WORK REQUEST :: Each line from the beginning of the entries below through the line that includes "theta-Al₂O₃, F–N defect" must be returned exactly as given.

THE DATA ::
Si3H8 adsorbed on Mo/Si-terminated tetragonal MoSi2(110) by detailed balance with unit sticking on r2SCAN+rVV10//rev-vdW-DF2 (remark: the same calculation in rev-vdW-DF2 missed its lab check on binding energies; an adsorbate has partly split) => log10 k_des (s⁻¹) at 200 °C -17.3, log10 k_des (s⁻¹) at 300 °C -11.0, log10 k_des (s⁻¹) at 400 °C -6.5
bare Mo(110) surface, trimethylindium adsorbed on a full inhibitor layer of (dimethylamino)trimethylsilane (bound by SiMe3(NMe2) → SiC5H14N* + ½ H2; 2.0 per nm²), simulation cell cross-section 1.54 nm² by r2SCAN+rVV10 (remark: not checked against measurements) => energy of molecular adsorption, with negative values meaning bound -0.51 eV
Cu (space group Fm-3m), under a constant hydrostatic tension of 2 GPa, in tension along [111], other stresses relaxed, stress and strain counted from the hydrostatic state by DFT-r2SCAN => transverse strain ε⊥ orthogonal to [11̄0] and the load under an applied tensile strain of 1% -0.2 %, transverse strain ε⊥ orthogonal to [11̄0] and the load under an applied tensile strain of 2.5% -0.6 %, transverse strain ε⊥ orthogonal to [11̄0] and the load under an applied tensile strain of 5% -1.1 %, transverse strain ε⊥ orthogonal to [11̄0] and the load under an applied tensile strain of 7.5% -1.5 %, transverse strain ε⊥ orthogonal to [11̄0] and the load under an applied tensile strain of 10% -1.8 %
theta-Al₂O₃, F–N defect pair (FO–NO), lowest formation energy configuration for each q by DFT-r2SCAN (remark: one charge would lose its carrier to a band; not checked against measurements) => (0/2-) transition level above the valence band 5.67 eV, pressure coefficient of the (0/-2) charge transition level with respect to the valence band edge 18 meV/GPa, pressure coefficient of the energy separation from the (0/-2) level up to the CBM 27 meV/GPa
the gas-phase insertion Ta(CH3)3Cl2 + SiH2 → Ta(SiH2Cl)(CH3)3Cl by ωB97X-D3(BJ) (remark: the bond is only partly broken in the product) => S(products) − S(reactants) at 298 K and 1 bar -167.8 J/(mol K), vibrational zero-point term in ΔrH 18.1 kJ/mol
reaction Ru(chd)(CO)2* → Ru(chd)(CO)* + CO* on Ru(10-11), chd: 1,3-cyclohexadiene by r2SCAN+rVV10//rev-vdW-DF2 (remark: this method puts whole depositions too far uphill) => ΔE of reaction with adsorbates at infinite separation -0.66 eV
bare W(110) surface, reaction Hf(OtBu)4 → C16H35HfO4* + H* (by C-H scission; Hf(OtBu)4 = tetrakis(tert-butoxo)hafnium) at a full inhibitor layer of butylphosphonic acid (bound by BuPO3H2 → PC4H10O3* + ½ H2; 5.4 per nm²), less one molecule per cell,, 1.48 nm² supercell, gas pressure 10 Pa by transition-state theory on rev-vdW-DF2//r2SCAN+rVV10 (remark: not checked against measurements; from a constrained structure, not a true saddle; the reference layer relaxed to a lower form; with estimated vibrations) => log10(k/s⁻¹) from the adsorbed state at 250 °C -36.7
(224̄3)[11̄00] STGB in hcp Re by DFT-r2SCAN (remark: not checked against measurements) => W_sep (perfect crystal, cleaved on the boundary planes) 7.41 J/m2
electron-impact dissociative attachment of ZrOCl₂ gas forming ZrCl₂ and O⁻ by ωB97M-V//ωB97X-D3(BJ) (remark: not checked against measurements) => 0 K thermochemical threshold energy 6.08 eV
Si dangling bond with three O back bonds near the interface of SiO₂ on 4H-SiC{0001} polar faces, 4.6 Å into the amorphous SiO2 from interface 1, the Si face, (0001), of 4H-SiC against SiO2, total charge 0, reaction: Si• + HF → Si-F + H by r2SCAN + harmonic transition-state theory (remark: one path at one site in one model; the released atom ends up bonded, not free; an end point may not be fully relaxed; more than one step, with one saddle converged; only H's modes are counted; no tunnelling; not checked against measurements) => kH/kD for the reverse reaction at 125 °C 2.6, kH/kD for the reverse reaction at 400 °C 1.8
surface-hydroxylated m-HfO₂(1̄11) (2.3 OH_t and 2.3 OH_br per nm²), surface Hf atom (bonded to 6 O, and to N of the adsorbate; 1.8 Å below the adsorbate-free surface's top heavy atom) beside intact adsorbed NMe3, coverage 0.76 × 10¹⁴ cm⁻² by HSE06 ΔSCF on r2SCAN+rVV10 geometries (remark: its lab check passed, but had no case like this; less sure for a transition metal in a compound) => ΔEB(Hf 4f7/2) relative to the substrate line -0.13 eV
melt-quenched amorphous InGaZnO₄ (quench rate 3 K/ps), O atom (of a hydroxyl; neighbours Zn at 1.94 Å (which has 4 O), In at 2.11 Å (5 O); H at 0.990 Å; 0.99 Å from the defect) at interstitial H (charge +1; as a hydroxyl; nearest metals Zn at 2.5 Å, In at 2.6 Å, Ga at 2.9 Å, Zn at 2.9 Å and Zn at 3.1 Å) by r2SCAN ΔSCF (remark: a learned potential made the glass; includes a lasting rearrangement of the glass; without the cell's charged background, about 0.2 eV higher per unit of positive charge) => ΔEB(O 1s) with respect to the pristine-film O average 0.98 eV
HfMo2 (space group Fd-3m), r2SCAN structure by r2SCAN with spin–orbit coupling + Boltzmann transport with a constant mean free path (remark: the same calculation in r2SCAN missed its lab check) => ordinary Hall effect (OHE) coefficient at 295 K (weak field, negative for electrons) 0.009 ×10⁻¹⁰ m³/C
Hf(CH₃NCH₂)(ads) on HfN(100) with Hf/N termination by rev-vdW-DF2 (remark: the program warned about an electronic state) => nearest-neighbour Hf_ads–N_surf distance 2.10 angstrom, shortest bond between an Hf atom of the adsorbate and an Hf atom of the surface 3.00 angstrom, nearest-neighbour C_ads–Hf_surf distance 2.64 angstrom, nearest-neighbour N_ads–Hf_surf distance 2.27 angstrom, internal Hf-C bond length of the adsorbate 2.28 angstrom, longest carbon-hydrogen bond length in the adsorbate 1.12 angstrom
the reaction cyclo[C(CH2CH3)(SiCl2)CHCHCHCH]* → (EtCp)* + SiCl2* on Ni/Si-terminated NiSi(111) by rev-vdW-DF2 (remark: not checked against measurements) => ΔE of reaction with adsorbates at infinite separation -0.60 eV
AlSb, Ga substitutional on Al (GaAl), neutral, defect concentration 1 × 10²⁰ cm⁻³ by PBEsol (partly with r2SCAN force constants) + T-matrix and Boltzmann transport (remark: the same calculation in r2SCAN missed its lab check) => mean phonon-defect scattering rate τ⁻¹ at a frequency of 0.5 THz 0.012 ns⁻¹, mean phonon-defect scattering rate τ⁻¹ at a frequency of 1 THz 0.32 ns⁻¹, mean phonon-defect scattering rate τ⁻¹ at a frequency of 1.5 THz 8.0 ns⁻¹, mean phonon-defect scattering rate τ⁻¹ at a frequency of 2 THz 12 ns⁻¹, mean phonon-defect scattering rate τ⁻¹ at a frequency of 3 THz 2.7 ns⁻¹
CH₂CCHCCH(ads) on RhAl(110) with Al/Rh termination by r2SCAN+rVV10//rev-vdW-DF2 (remark: the same calculation in rev-vdW-DF2 missed its lab check) => Ead (negative = bound) -3.69 eV, energy of formation from CH₄(g) and H₂(g) 6.65 eV
H atom elimination from MoHF₅ upon gas-phase electron capture to leave the MoF₅⁻ anion by PBE0-D3(BJ)//ωB97X-D3(BJ) (remark: not checked against measurements) => 0 K thermochemical threshold energy -2.09 eV
gaseous GeHF2Cl, name: chlorodifluorogermane by binary-encounter-Bethe (BEB) theory on Hartree-Fock orbitals with an ωB97M-V threshold (remark: not checked against measurements) => 200 eV total electron ionisation (EI) cross-section 6.27 Å², 500 eV total electron ionisation (EI) cross-section 3.89 Å², 1000 eV total electron ionisation (EI) cross-section 2.41 Å²
clean (001) surface of C54-type TiSi₂, reaction MoO2Cl2 → MoO2Cl* + Cl* at a full inhibitor layer of butanal (bound by butanal → C4H7O* + H*; 3.8 per nm²), less one molecule per cell,, 1.57 nm² supercell, gas pressure 10 Pa by transition-state theory on optB88-vdW//r2SCAN+rVV10 (remark: not checked against measurements; an unconfirmed saddle; other bonds change too; the inhibitors move aside, over an unknown barrier; the slab has a lower form; with estimated vibrations) => decadic logarithm of the reverse reaction rate constant, k in s⁻¹, at 400 °C 2.5
AlN, C in an interstitial position (Cᵢ), charge -2, atom: Al with 1 C at 1.80 Å and 3 N at 1.89 to 1.92 Å, 1.8 Å from the defect by PBEsol ΔSCF on r2SCAN geometries (remark: such values missed their lab check, which had only other elements) => Al 2p core-level binding energy shift from the defect-free crystal -2.16 eV
SiFCH₃(a) → SiCH₃(a) + F(a) on the Si-terminated (110) face of Mo₃Si by harmonic transition-state theory on optB88-vdW//rev-vdW-DF2 (remark: the same calculation in rev-vdW-DF2 missed its lab check on barriers) => log₁₀ of the forward rate constant kf (s⁻¹) at 200 °C 7.0, log₁₀ of the forward rate constant kf (s⁻¹) at 300 °C 7.9, log₁₀ of the forward rate constant kf (s⁻¹) at 400 °C 8.6, log₁₀(k_−1/s⁻¹), reverse step, per site with θ = 1 for each reacting adsorbate, T = 300 °C 7.4
H_i near the a-Hf₀.₅Zr₀.₅O₂/a-SiO₂ interface, on the a-SiO₂ side, 1.3 Å from interface 1, bonds: 1 O at charge +1, 1 Si at charge -1 by TASK (remark: one site in one model; a metastable level in HSE06; the H stays a proton, with its electrons on the stack's own atoms; the same calculation in HSE06 missed its lab check) => +1/0 trap level above the valence band edge of amorphous Hf₀.₅Zr₀.₅O₂ 4.98 eV
Si(100)-(2×1):Cl with one Cl on each dimer atom, etch step (*Ge)SiCl3 + *Ge-Cl → *Ge-*Ge + SiCl4(g) (SiCl4 leaving, with a neighbour's Cl; once the site has reacted with 2 Cl2; Ge in place of three of the site's Si neighbours), 1.18 nm^2 surface supercell by r2SCAN+rVV10 (remark: not checked against measurements; includes the strain of a crowded layer) => reaction energy to separated products at the most favorable site found -1.47 eV
a-InGaZnO (In:Ga:Zn = 4:1:1), Zn atom (bonded to 3 O at 1.90 to 1.92 Å), quenched structure 2, no defects by HSE06 on r2SCAN geometries (remark: such values missed their lab check; a learned potential made the glass) => C_Q (e²qQ/h) of ⁶⁷Zn 51.1 MHz
amorphous Ga₂O₃, O atom (neighbours Ga at 1.85 Å (which has 4 O), Ga at 1.87 Å (5 O), Ga at 1.90 Å (5 O)), defect-free quenched configuration #4, spectral broadening 1 eV, measured ZnO peak used as the energy calibration standard by LAK with a full core hole on r2SCAN geometries (remark: not checked against measurements; a learned potential made the glass) => O K-edge absorption cross section at the 1st of 3 peaks 1.21 Mb, O K-edge absorption cross section at the 2nd of 3 peaks 0.75 Mb, maximum cross-section of the 3rd of 3 peaks in the O K-edge absorption spectrum 0.71 Mb
180°-twisted (antiparallel) PtS₂ bilayer whose stacking slides from AbC AcB to AbC BaC, under +2% biaxial strain, stacking listed bottom to top, anions in uppercase by optB86b-vdW (remark: not checked against measurements; sensitive to the choice of valence shells) => shear-type domain boundary energy (Frenkel-Kontorova) 0.961 eV/nm, formation energy of a tensile domain wall within the FK model 1.545 eV/nm, tensile domain wall thickness in the FK model 4.83 nm
cleavage of the Si–O bond by aqueous OH⁻ in the Si(OH)₃-OSiH₃ cluster model of SiO₂, microsolvated by 2 extra waters, 1 mol/L etchant, associative route by ωB97M-V/C-PCM//B3LYP-D4 (remark: this method missed its lab check) => free energy of the pre-reaction complex with respect to the isolated reactants at 25 °C -29.8 kJ/mol, ΔG‡(TS1) vs. separated reactants (Si–O formation, 25 °C) 14.4 kJ/mol, free energy of the adduct intermediate relative to the isolated reactants at 25 °C -14.7 kJ/mol, G(TS2) − G(separated reactants) for the Si–O bond-breaking step at 25 °C 9.8 kJ/mol, Gibbs free energy of the product complex relative to the separated reactants at 25 °C -37.9 kJ/mol
amorphous indium zinc oxide with an atomic In:Zn ratio of 2:1, O atom (bonded to 3 In and 1 Zn; to 1 In and 2 Zn without the defect; 2.63 Å from the defect) at interstitial H (charge -1; as H on metal; nearest metals Zn at 1.6 Å, Zn at 1.7 Å, In at 3.0 Å, Zn at 3.3 Å and In at 3.4 Å) by DFT-r2SCAN (remark: such values missed their lab check; a learned potential made the glass; usually not the lowest form at this charge; the sign means little, as η is near 1) => ¹⁷O quadrupole coupling constant (C_Q) 2.20 MHz, asymmetry parameter η of the electric field gradient tensor 0.96
(101) surface of α-cristobalite SiO₂ with a single-silanol density of 4.9 nm⁻², etch step (*O)2ZrF2 + H2O(g) → (*O)ZrF2(OH)···*OH (H2O adding across the Zr-O back bond; once the site has reacted with 1 HF; Zr in place of the reacting Si atom; the site also has a dative bond to *OH), supercell cross-section 1.63 nm² by r2SCAN+rVV10 (remark: charges from the smooth valence density) => q_Bader(reacting Zr) at the TS 2.77 e, q_Bader(reacting H) at the TS 0.66 e
Ca₃TlN (space group Pm3̄m), structure optimized with r2SCAN by r2SCAN + Boltzmann transport with a constant mean free path (remark: this method missed its lab check; the mean Hall coefficient's sign depends on the scattering that is assumed; the bands' parts of the mean Hall coefficient nearly cancel, so unequal scattering could change even its sign) => ordinary Hall effect (OHE) coefficient at 295 K (weak field, negative for electrons) -0.337 ×10⁻¹⁰ m³/C
interstitial H at the Σ11 (113)[1-10] symmetric tilt grain boundary in L12 Al3Sc, solute concentration per unit boundary area: 0.9 nm⁻² by RPBE (remark: not checked against measurements) => energy of segregation from the same kind of site in bulk Al₃Sc to the most stable site (negative if bound) -0.73 eV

EXERCISE SOLUTION ::
Si3H8 adsorbed on Mo/Si-terminated tetragonal MoSi2(110) by detailed balance with unit sticking on r2SCAN+rVV10//rev-vdW-DF2 (remark: the same calculation in rev-vdW-DF2 missed its lab check on binding energies; an adsorbate has partly split) => log10 k_des (s⁻¹) at 200 °C -17.3, log10 k_des (s⁻¹) at 300 °C -11.0, log10 k_des (s⁻¹) at 400 °C -6.5
bare Mo(110) surface, trimethylindium adsorbed on a full inhibitor layer of (dimethylamino)trimethylsilane (bound by SiMe3(NMe2) → SiC5H14N* + ½ H2; 2.0 per nm²), simulation cell cross-section 1.54 nm² by r2SCAN+rVV10 (remark: not checked against measurements) => energy of molecular adsorption, with negative values meaning bound -0.51 eV
Cu (space group Fm-3m), under a constant hydrostatic tension of 2 GPa, in tension along [111], other stresses relaxed, stress and strain counted from the hydrostatic state by DFT-r2SCAN => transverse strain ε⊥ orthogonal to [11̄0] and the load under an applied tensile strain of 1% -0.2 %, transverse strain ε⊥ orthogonal to [11̄0] and the load under an applied tensile strain of 2.5% -0.6 %, transverse strain ε⊥ orthogonal to [11̄0] and the load under an applied tensile strain of 5% -1.1 %, transverse strain ε⊥ orthogonal to [11̄0] and the load under an applied tensile strain of 7.5% -1.5 %, transverse strain ε⊥ orthogonal to [11̄0] and the load under an applied tensile strain of 10% -1.8 %
theta-Al₂O₃, F–N defect pair (FO–NO), lowest formation energy configuration for each q by DFT-r2SCAN (remark: one charge would lose its carrier to a band; not checked against measurements) => (0/2-) transition level above the valence band 5.67 eV, pressure coefficient of the (0/-2) charge transition level with respect to the valence band edge 18 meV/GPa, pressure coefficient of the energy separation from the (0/-2) level up to the CBM 27 meV/GPa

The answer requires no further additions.